EXERCISE INSTRUCTIONS:
Using the records below, count the lines with "permittivity" in them. Give the number only.

◇ ◇ ◇

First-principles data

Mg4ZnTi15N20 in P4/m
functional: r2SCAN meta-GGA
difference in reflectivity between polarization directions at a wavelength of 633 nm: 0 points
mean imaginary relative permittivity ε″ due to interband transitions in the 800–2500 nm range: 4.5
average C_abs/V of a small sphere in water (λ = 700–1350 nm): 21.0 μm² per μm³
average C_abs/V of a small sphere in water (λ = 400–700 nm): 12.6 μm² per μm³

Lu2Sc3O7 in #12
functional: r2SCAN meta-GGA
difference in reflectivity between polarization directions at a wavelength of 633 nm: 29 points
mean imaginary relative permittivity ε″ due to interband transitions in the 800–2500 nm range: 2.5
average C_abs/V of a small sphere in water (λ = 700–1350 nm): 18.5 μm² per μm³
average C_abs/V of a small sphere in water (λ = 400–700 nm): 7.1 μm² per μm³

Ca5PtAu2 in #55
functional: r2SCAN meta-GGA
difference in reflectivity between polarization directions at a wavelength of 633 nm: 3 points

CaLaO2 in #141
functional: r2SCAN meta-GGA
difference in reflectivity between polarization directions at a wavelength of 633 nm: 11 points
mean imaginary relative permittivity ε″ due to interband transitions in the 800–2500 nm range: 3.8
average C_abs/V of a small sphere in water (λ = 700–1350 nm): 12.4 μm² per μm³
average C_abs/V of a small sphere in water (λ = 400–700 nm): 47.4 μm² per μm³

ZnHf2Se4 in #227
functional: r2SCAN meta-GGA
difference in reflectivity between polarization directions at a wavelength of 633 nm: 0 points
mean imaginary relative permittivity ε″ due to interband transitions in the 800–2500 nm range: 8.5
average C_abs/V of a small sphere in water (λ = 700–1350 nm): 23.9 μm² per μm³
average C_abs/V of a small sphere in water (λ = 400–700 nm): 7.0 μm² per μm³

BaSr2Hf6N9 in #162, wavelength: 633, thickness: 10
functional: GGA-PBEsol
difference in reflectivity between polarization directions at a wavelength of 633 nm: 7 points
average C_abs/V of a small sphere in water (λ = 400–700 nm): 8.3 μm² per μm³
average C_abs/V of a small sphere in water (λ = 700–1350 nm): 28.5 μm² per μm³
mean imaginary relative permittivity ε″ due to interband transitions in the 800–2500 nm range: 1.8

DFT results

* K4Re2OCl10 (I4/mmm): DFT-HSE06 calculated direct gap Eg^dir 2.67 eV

◇ ◇ ◇

SOLUTION TO THE EXERCISE:
5